WHAT YOU SHOULD DO
Return exactly the lines below, starting with the one that has "r2SCAN+rVV10 run on orthorhombic TlPtUSe₃" and going on through the one that has "r2SCAN run on Rb2AgYF6".

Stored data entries
DFT results

r2SCAN+rVV10 shifted to the HSE06 gap run on orthorhombic C₇H₉FO₃ in P2₁2₁2₁, no. 19 finished: long-wavelength refractive index = 1.62, ion-clamped dielectric constant = 2.63, 589 nm refractive index = 1.65, optical birefringence (λ → ∞) = 0.229, 589 nm birefringence = 0.269, Abbe number = 30
r2SCAN+rVV10 run on triclinic Pr₂(C₂O₄)₃·6H₂O in P-1, no. 2 finished: Pugh ratio (K/G) = 2.42, longitudinal speed of sound = 4.25 km/s, shear-wave speed c_s = 2.19 km/s, mean acoustic wave velocity = 2.46 km/s, Debye temperature θ_D = 337 K, κ_ph,min = 1.0 W/m·K
r2SCAN run on TiTa3W4 in Immm finished: reflectivity for light of wavelength 450 nm = 51 %, reflectivity for light of wavelength 550 nm = 53 %, reflectivity for light of wavelength 633 nm = 55 %, reflectivity for light of wavelength 650 nm = 55 %
r2SCAN+rVV10 run on C8H24Br3N4O4Pd in C2 finished: net spin moment = 0.00 μ_B/atom
r2SCAN run on Zn2Ge in Fm-3m finished: mean atomic volume = 17.7 Å³/atom
r2SCAN run on rhombohedral YNi₂Ge in R-3m, no. 166 finished: DOS at E_F = 0.58 per eV per atom
r2SCAN run on CuAu3GaAl in P21/m finished: magnitude of the Ga quadrupole coupling constant = 13.2 MHz, highest zero-field quadrupole resonance frequency of the Ga nuclei = 6.62 MHz, electric field gradient (EFG) V_zz at aluminum nuclei = -1.71 ×10²¹ V/m², EFG asymmetry parameter η at the Al site = 0.73, magnitude of the Al quadrupole coupling constant = 6.06 MHz, highest zero-field quadrupole resonance frequency of the Al nuclei = 1.68 MHz
r2SCAN+rVV10 run on CaAgBi2 in P4/mmm finished: imaginary dielectric function ε_2 (interband only) at 3 eV = 8.0, imaginary dielectric function ε_2 (interband only) at 5 eV = 5.8
r2SCAN run on triclinic Ni₇CuZn₄ in P-1, no. 2 finished: average Bader volume of Ni = 11.5 Å^3, average Bader volume of Cu = 11.0 Å^3, average Bader volume of Zn = 11.0 Å^3
r2SCAN run on monoclinic LaSnF₇ in P2₁/c, no. 14 finished: shear elastic modulus = 24.8 GPa, Young modulus = 61.4 GPa, Poisson coefficient = 0.24, crystallographic density D_x = 4.39 g/cm³, B = 36.6 GPa, universal elastic anisotropy (A_U) = 3.4
r2SCAN+U+rVV10 run on triclinic W₂NCl₈ in P-1, no. 2 finished: first-order pressure coefficient of the electronic gap = -14.7 meV/GPa, calculated band gap volume deformation potential = 0.18 eV, calculated hydrostatic deformation potential of the lowest direct gap (dE/d ln V) = 0.07 eV, fractional change in magnetic moment per fractional change in volume = 0.03, B = 12.3 GPa
r2SCAN run on orthorhombic LaY₂Pt₂AgIn₃ in Amm2, no. 38 finished: σ_abs/V for a small spherical nanoparticle in water at λ = 400–700 nm = 16 μm²/μm³, σ_abs/V for a small spherical nanoparticle in water at λ = 700–1350 nm = 4.6 μm²/μm³
r2SCAN+rVV10 run on skippenite (Bi₂TeSe₂) finished: E(VB) − E(VB−1) = 0.41 eV
r2SCAN run on SrPdCuGe2 in I-4m2 (remark: metallic, and in good metals electrons carry most of the heat) finished: carrier thermal conductivity at 300 K according to the Wiedemann–Franz law = 32 W/m·K, Pugh ratio (K/G) = 2.31, longitudinal speed of sound = 4.35 km/s, shear-wave speed c_s = 2.28 km/s, mean acoustic wave velocity = 2.55 km/s, Debye temperature θ_D = 283 K, κ_ph,min = 0.69 W/m·K
r2SCAN shifted to the HSE06 gap run on monoclinic BaPdIO₆ in C2, no. 5 finished: long-wavelength refractive index = 2.05, ion-clamped dielectric constant = 4.20, 589 nm refractive index = 2.19, optical birefringence (λ → ∞) = 0.240, 589 nm birefringence = 0.384, E_onset (direct absorption, α = 1/μm) = 2.46 eV
r2SCAN run on rhombohedral Sc₂Ir₃Ge in R-3m, no. 166 finished: wavelength of the reflectance dip = 600 nm, reflectance at the dip minimum = 55 %
r2SCAN run on rhombohedral K₂Hf₃OF₁₂ in R-3m, no. 166 finished: formation enthalpy = -3.92 eV/atom
r2SCAN+rVV10 run on monoclinic Tl₃LaSm₂S₆ in C2/m, no. 12 finished: hole effective mass m_h* normal to the (001) plane = 0.24 m_e, hole eff. mass (a direction) = 0.56 m_e, hole effective mass along [010] = 0.56 m_e
r2SCAN run on hexagonal Hf₃Ir₂PdAl₃ in P-62m, no. 189 finished: 3p orbital population per Al atom (occupied states) = 2.3, normalized first moment of the occupied Al 3p projected density of states about E_F = -3.25 eV
r2SCAN+rVV10 run on monoclinic C₆H₁₀GdN₃O₁₁P₂ in C2/c, no. 15 finished: 5d orbital population per Gd atom (occupied states) = 1.2, DOS-weighted average of E − E_VBM over occupied Gd 5d states = -3.99 eV, 4f orbital population per Gd atom (occupied states) = 7.1, DOS-weighted average of E − E_VBM over occupied Gd 4f states = -2.30 eV, 2p orbital population per C atom (occupied states) = 2.6, DOS-weighted average of E − E_VBM over occupied C 2p states = -5.26 eV
r2SCAN+rVV10 run on monoclinic C₅H₅N₃O in P2₁/c, no. 14 finished: CBM effective mass = 1.50 m_e
r2SCAN+SOC run on orthorhombic BaCoGa₂ in Cmcm, no. 63 finished: orbital moment μ_L of Co for spins parallel to the c axis = 0.098 Bohr magnetons, Co orbital moment for magnetization along the a axis = 0.088 Bohr magnetons
r2SCAN+rVV10 run on orthorhombic SnGe₂Te₂Se in Cmc2₁, no. 36, tin-119 Mössbauer spectra finished: isomeric shift of Sn referred to CaSnO₃ or SnO₂ = 3.31 mm/s, Sn quadrupole splitting = 1.07 mm/s, electric field gradient (EFG) V_zz at tin nuclei = -11.5 ×10²¹ V/m², EFG asymmetry parameter η at the Sn site = 0.90
r2SCAN run on rhombohedral SrAc₂HfO₆ in R3, no. 146 finished: electron DOS mass m_de = 0.41 m_e, effective density of states in the conduction band at 300 K = 6.5e+18 cm⁻³, gap to the next-higher conduction band = 1.26 eV, m_h = 3.5 m_e, hole density-of-states effective mass = 10 m_e, 300 K effective density of valence-band states N_V = 8.1e+20 cm⁻³
r2SCAN+rVV10 run on orthorhombic TlPtUSe₃ in Cmcm, no. 63 finished: D(E_F) with spin-orbit interaction = 0.46 per eV per atom
r2SCAN run on tetragonal Sc₅SnSe₄ in I4/m, no. 87 finished: stiffness coefficient c16 = 22.2 GPa
r2SCAN+U run on cubic CsNi₂F₆ in Fd-3m, no. 227 finished: average Bader volume of Cs = 35.8 Å^3, average Bader volume of Ni = 7.7 Å^3, average Bader volume of F = 13.3 Å^3
HSE06 run on monoclinic chromium metaphosphate in Cc, no. 9 finished: calculated energy band gap = 5.20 eV
r2SCAN run on Rb2AgYF6 in P21/c finished: 2p orbital population per F atom (occupied states) = 5.7, DOS-weighted average of E − E_VBM over occupied F 2p states = -3.56 eV
r2SCAN run on Y3NiPd in C2/m finished: average Bader volume of Y = 19.6 Å^3, average Bader volume of Ni = 27.7 Å^3, average Bader volume of Pd = 32.2 Å^3
r2SCAN shifted to the HSE06 gap run on monoclinic Ca₂InSbO₆ in C2/m, no. 12 finished: refractive index along the b axis at 589 nm = 1.93, n (λ = 589 nm, E nearly ⊥ bc) = 1.94, refractive index n for 589 nm light polarised at 4° to the c axis = 1.96
r2SCAN run on orthorhombic CaPtAu₃ in Cmcm, no. 63 finished: mean atomic volume = 20.2 Å³/atom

First-principles data

At the DFT-PBEsol level, a substitutional Mn impurity at the Co site (next to 8 Co and 4 Ti) in tetragonal Ti₂RhCo₅ (I4/mmm) (on 1 of 20 sublattice sites) shows a substitution energy of 0.17 eV. At the GAM level, monoclinic HfSi₂ (hafnium disilicide) (C2/c) (remark: doubtful: it relaxed to a cell whose proportions differ from the given one's by over 8%) shows a density of states within about 0.4 eV of the Fermi level of 0.264 states/eV per atom. According to DFT-PBEsol, orthorhombic VCr₂Pt₈ (Immm) (remark: without LO-TO splitting) has a highest zone-center phonon frequency of 265 cm⁻¹. According to DFT-HSE06, the (0 0 1) surface plane of monoclinic Sc₂Ta₃C₄ (C2/m) (d_slab = 13.7 Å) (remark: doubtful: it includes the strain energy of another functional's geometry) has a surface energy of 1.76 J/m². At the PBEsol+DMFT level, a (001) film of DyTiGe (about 8 Å thick, with Sc for the outermost Dy) shows a theoretical band gap of 0.00 eV. According to DFT-PBEsol, Tl substituting for In in InNbO4 (P2/c) (1 in 4) has a theoretical widest gap near the Fermi level of 2.636 eV and a theoretical gap between filled and empty levels of 2.636 eV. At the DFT-HSE06 level, Ge substituting for Sn (site 1 of 3) in Sn2OF5 (C2/m) (12.5% Ge) shows a lattice constant a of 9.161 Å, a lattice constant b of 6.556 Å, a lattice constant c of 8.509 Å, a mean distance from the doped site to its 6 nearest neighbours of 1.862 Å and a change in volume per atom of -2.624 %. According to mBEEF, Au4Al3 (Fmmm) has a theoretical band gap of 0.00 eV. According to DFT-PBEsol, the (010) surface of Zn3Se2Te (Cc) (12.3 Å film) has a theoretical band gap of 1.63 eV. According to DFT-r2SCAN, monoclinic ZnGePAs (Cc) has a lattice constant a of 7.870 Å, a lattice constant b of 7.863 Å and a lattice constant c of 6.719 Å. According to PET-OMAD-S (machine-learned potential), orthorhombic Mo₃Pt₅ (Cmmm) has a volume of 14.9 Å³ per atom. According to vdW-DF, a substitutional Zn impurity at the Co site in tetragonal CsCo₂Se₂ (I4/mmm) (dopant: Zn, 25%) has a density of states within about 0.4 eV of the Fermi level of 0.632 states/eV per atom, a spin polarisation near the Fermi level of -79.46 %, a net spin moment of the cell of 6.995 μB and a largest spin moment on one atom of 1.998 μB. According to r2SCAN+rVV10, Br substituting for Se (site 2 of 6) in In5Ga3Se6S2 (P3m1) (4.17% Br) has a theoretical gap between filled and empty levels of 0.000 eV. At the DFT-r2SCAN level, monoclinic MnAg₈Cu₂ (C2/m) shows a theoretical band gap of 0.00 eV. At the DFT-PBEsol level, the (11-20) surface plane of trigonal KLiMnCl₆ (P312) (d_slab = 12.5 Å) shows a largest spin moment on one atom of 2.779 μB. At the DFT-PBEsol level, the (0 0 1) surface plane of orthorhombic CaO₂ (calcium dioxide) (Immm) (d_slab = 11.4 Å) shows an ionization potential of 3.82 eV. According to DFT-HSE06, rhombohedral Ba₃Ca₃AsP₅ (R3) has a density of 3.589 g/cm³, a mean distance to the nearest neighbour of 2.717 Å, a lattice constant a of 8.097 Å, a lattice constant c of 18.63 Å, a mean distance from As to its nearest neighbour of 2.406 Å and a mean distance from P to its nearest neighbour of 2.316 Å. According to DFT-PBEsol, the (0 1 0) surface plane of orthorhombic Zr₆IrCu₅ (Cmmm) (d_slab = 20.4 Å) (remark: doubtful: the cells may differ in a second way, such as a distortion that only some of them made, so their differences needn't come from the stated change) has a surface energy of 1.80 J/m². At the r2SCAN+rVV10 level, neutral Ti on the Zn site (next to 1 Ti, 6 Zn and 7 Zr) in orthorhombic Zr₅TiZn₆ (Cmmm) (supercell of 36 atoms) shows a density of states within about 0.4 eV of the Fermi level of 0.689 states/eV per atom. At the DFT-HSE06 level, the (11-20) surface plane of hexagonal LiBaBi (P6₃/mmc) (d_slab = 5.0 Å) shows a surface energy of 0.52 J/m². At the DFT-HSE06 level, a neutral Cu-on-Al antisite in CuZn2Al (I4/mmm) (36-atom cell, from the pure elements) (remark: doubtful: it includes the strain energy of another functional's geometry) shows a formation energy of -0.47 eV. According to r2SCAN+D3(BJ), the (0 0 1) surface plane of monoclinic CsTeSe₃ (P2₁/c) (d_slab = 13.1 Å) has a surface energy of 0.26 J/m². According to DFT (LDA), the (0 0 1) surface plane of tetragonal SnGe₂ (I4₁/amd) (hydrogen-terminated film, 18.0 Å thick) has a surface energy relative to the bulk and H2 molecules of 0.204 J/m². According to DFT-HSE06, a substitutional Sn impurity at the Ge site in tetragonal Ta₂Ge (I4/mcm) (dopant: Sn, 12.5%) has a density of states within about 0.4 eV of the Fermi level of 0.458 states/eV per atom. According to HISS, the (1 0 1) surface plane of tetragonal Hf₃Zn₂ (P4/mmm) (d_slab = 6.3 Å) has a work function of 4.14 eV. At the DFT-r2SCAN level, monoclinic Pd₄PtAg₃ (Pm) shows a density of 12.46 g/cm³, a mean distance to the nearest neighbour of 2.757 Å, a lattice constant a of 5.606 Å, a lattice constant b of 2.788 Å, a lattice constant c of 8.491 Å and a β of the conventional cell of 108.6 °. According to DFT-HSE06, the (1 1 0) surface plane of tetragonal V₈Ir (I4/mmm) (d_slab = 6.3 Å) (remark: doubtful: it includes the strain energy of another functional's geometry) has a surface energy of 3.21 J/m². At the vdW-DF-cx level, the (1 1 0) surface plane of orthorhombic Y₂Ni₃ (Cmce) (d_slab = 8.8 Å) (remark: doubtful: it includes the strain energy of another functional's geometry) shows a surface energy of 1.80 J/m². As measured, YbCu2Si2 (I4/mmm) has a = 3.923, c = 9.987 Å (ThCr2Si2 type, powder, 300 K, X-ray diffraction). At the DFT-r2SCAN level, YbCu2Si2 (I4/mmm) shows a lattice constant a of 3.960 Å, a lattice constant c of 9.883 Å, a density of 7.635 g/cm³, a mean distance to the nearest neighbour of 2.488 Å and a shortest distance between two atoms of 2.333 Å. According to TM, a neutral vacancy on the Hf sublattice (11-fold site) in trigonal Hf₆NiSe₂ (P31m) (27 atoms per supercell, pure elements as reference) (remark: doubtful: it includes the strain energy of another functional's geometry) has a formation energy of 2.01 eV. At the DFT-HSE06 level, a substitutional La impurity at the Ti site in cubic Ti₃Sn (Pm-3m) (on 1 of 24 sublattice sites) shows a density of states within about 0.4 eV of the Fermi level of 0.877 states/eV per atom. According to DFT-PBEsol, the (001) surface of CmAs (Fm-3m) (11.6 Å film) has a net magnetic moment of 3.49 μB per atom.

Computed values

1. bare W(110), W atom (in C5O5W; bonded to 5 C, and to 3 W of the surface) of the adsorbed product of the step W(CO)6 → W(CO)5* + CO*, coverage 0.88 per nm²: RPBE ΔSCF on r2SCAN+rVV10 geometries (remark: its lab check passed, but had no case like this; the product may have lower forms; less sure for a transition metal in a compound) binding energy of the W 4f7/2 photoemission line (zero at the Fermi level, calibrated using one measured line) 31.06 eV, tungsten 4f7/2 core-electron binding energy shift (ΔCEBE) from the same level in the substrate -0.33 eV
2. (110)-oriented silicon with hydrogen surface termination outside the reaction site, band of the bend of SiH bonded to three Si (4 modes per cell) at the reacting site after the step SiH3Cl(g) → SiH3* + Cl* (at two bonded surface atoms (bare Si and bare Si)), in-plane cell area of 1.3 nm²: DFT-PBEsol (remark: not checked against measurements; the product may have lower forms) IR intensity per cell from the dynamic dipole normal to the surface 1.3 km/mol
3. CO on S's site in free-standing monolayer 2H-MoS2: r2SCAN+rVV10 (remark: such values missed their lab check) (1+/0) thermodynamic transition level above the valence band edge -0.22 eV, (1+/0) thermodynamic transition level below the conduction band edge 1.99 eV, (+1/0) charge transition level relative to the vacuum level -6.38 eV, (0/1−) thermodynamic transition level above the valence band edge 1.19 eV, (0/1−) thermodynamic transition level below the conduction band edge 0.58 eV, (0/-1) charge transition level relative to the vacuum level -4.97 eV
4. N/Pt(111) (single adatom): DFT-PBEsol (remark: the same calculation in r2SCAN+rVV10 missed its lab check on barriers) Ea for hopping along the fast-diffusion direction 0.855 eV
5. amorphous In-Ga-O with In:Ga = 1:2, Ga atom (neighbours O at 1.86, 1.87, 1.88 and 1.89 Å; nearest metal Ga at 2.91 Å; 2.47 Å from the defect) at interstitial H (charge +1; as a hydroxyl; nearest metals Ga at 2.5 Å, In at 2.6 Å, In at 2.6 Å, In at 2.9 Å and In at 2.9 Å): r2SCAN ΔSCF (remark: not checked against measurements; a learned potential made the glass; includes a lasting rearrangement of the glass; without the cell's charged background, about 0.2 eV higher per unit of positive charge) Ga 2p binding energy relative to the average for gallium in the defect-free film 0.43 eV
6. tin-doped GaAs (F-43m) with a dopant concentration of 8.1×10²⁰ atoms/cm³ (3.7% of the gallium replaced), without spin-orbit coupling, periodic arrangement of neutral dopant atoms, undoped bulk r2SCAN cell dimensions: HSE06 on r2SCAN geometries (remark: this method missed its lab check) shift of the absorption onset to higher energy on filling the rigid bands of the undoped host with as many electrons 0.811 eV, m*e,opt of the undoped host in the RBA at matched carrier density 0.204 m_0, unscreened intraband plasma energy ħω_p of the dopant-free host with the Fermi level rigidly shifted to the same electron density 2.34 eV
7. outward diffusion of N at the Cu(111) surface, 2.0 N atoms/nm², from its most stable site up to 2.15 Å deep to that on the surface: r2SCAN+rVV10 on rescaled rev-vdW-DF2 geometries overall ΔE‡ (no ZPE correction) 0.42 eV
8. gas-phase ion-pair formation e⁻ + InMe2(OiPr) → InMe(OiPr)⁺ + CH3⁻ + e⁻: B2GP-PLYP-D3(BJ)//ωB97X-D3(BJ) (remark: not checked against measurements) thermodynamic threshold energy at 0 K 8.92 eV
9. CHCCH adsorbed on the N termination of epsilon-TaN(10-11): rev-vdW-DF2 adsorbate net charge from Bader charge analysis -1.09 e, adsorption-induced work function shift Δφ for a surface area of 1.12 nm² per adsorbate -0.01 eV, upper end of the adsorbate's harmonic vibrational spectrum 3016 cm-1
10. amorphous HfO2 with 6.7 F per nm², etch step HBr(g) → Br (on 1 Hf) + H (on 1 O) (HBr splitting its H-Br bond, starting over Hf and O), 1.19 nm² cell: r2SCAN+rVV10 (remark: one patch of a glass that a learned potential made; the surface is metastable, as it has a lower form) zero-point energy change upon adsorption prior to reaction 0.04 eV, ΔZPE of reaction (separated reactants → product) 0.15 eV
11. second intermediate in the aqueous cleavage of the Si-O bond of SiF3-OSi(OSiH3)3 (a cluster model of SiO2) by acid hydrolysis with H3O⁺, 3 further explicit waters, etchant at 1 mol/L, associative path; at this point: adduct: ωB97M-V/SMD//B3LYP-D4 WBI(Si–O_leaving) 0.67, IAO atomic charge at the Si centre 2.02 e, IAO-derived partial atomic charge on the O being displaced -1.01 e
12. dissociative (e,2e) reaction of gas-phase GaH2I leading to neutral GaH2 and the I⁺ ion: ωB97M-V//ωB97X-D3(BJ) (remark: not checked against measurements) thermodynamic threshold energy at 0 K 13.52 eV
13. CuAu-I ordered In0.5Ga0.5As, H–vacancy defect pair (H_i–V_As), net charge +2 e, In/Ga ordering on alternate (001) planes, unlike the near-random real alloy: DFT-r2SCAN (remark: such values missed their lab check; one k-point can split like atoms by about 0.3 eV) initial-state As 3d core-level binding energy shift relative to the pristine crystal, averaged over 4 atoms at 4.0 Å from the defect center (lower value of 2 inequivalent site types at that distance) 0.39 eV, initial-state As 3d core-level binding energy shift relative to the pristine crystal, averaged over 2 atoms at 4.0 Å from the defect center (higher value of 2 inequivalent site types at that distance) 0.58 eV, As 3d core-electron binding energy shift ΔCEBE referenced to defect-free bulk (initial-state model, mean of 4 atoms at a distance of 4.4 Å from the defect centre) 0.57 eV
14. splitting of chemisorbed SiBrI2 into adsorbed SiI2 and a bromine adatom on Si-terminated NbSi2(10-12): rev-vdW-DF2 (remark: not checked against measurements; the surface itself rearranges) reaction energy relative to isolated adsorbed species, without coadsorbate interactions -0.50 eV
15. gas-phase electron-impact dissociative ionization e + ZnCl(OSiH3) → ZnCl⁺ + SiH3O + 2e: PBE0-D3(BJ)//ωB97X-D3(BJ) (remark: not checked against measurements) thermodynamic threshold energy at 0 K 13.14 eV
16. gaseous V(SH)4: PBE0-D3(BJ) dipole moment 0.01 D, highest occupied molecular orbital (HOMO) energy -7.66 eV, calculated HOMO–LUMO gap 4.11 eV, zero-point vibrational correction 97.0 kJ mol⁻¹, S°(298 K) 413 J/(mol K), calculated harmonic wavenumber of the strongest IR absorption band 435 cm-1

TASK ANSWER
r2SCAN+rVV10 run on orthorhombic TlPtUSe₃ in Cmcm, no. 63 finished: D(E_F) with spin-orbit interaction = 0.46 per eV per atom
r2SCAN run on tetragonal Sc₅SnSe₄ in I4/m, no. 87 finished: stiffness coefficient c16 = 22.2 GPa
r2SCAN+U run on cubic CsNi₂F₆ in Fd-3m, no. 227 finished: average Bader volume of Cs = 35.8 Å^3, average Bader volume of Ni = 7.7 Å^3, average Bader volume of F = 13.3 Å^3
HSE06 run on monoclinic chromium metaphosphate in Cc, no. 9 finished: calculated energy band gap = 5.20 eV
r2SCAN run on Rb2AgYF6 in P21/c finished: 2p orbital population per F atom (occupied states) = 5.7, DOS-weighted average of E − E_VBM over occupied F 2p states = -3.56 eV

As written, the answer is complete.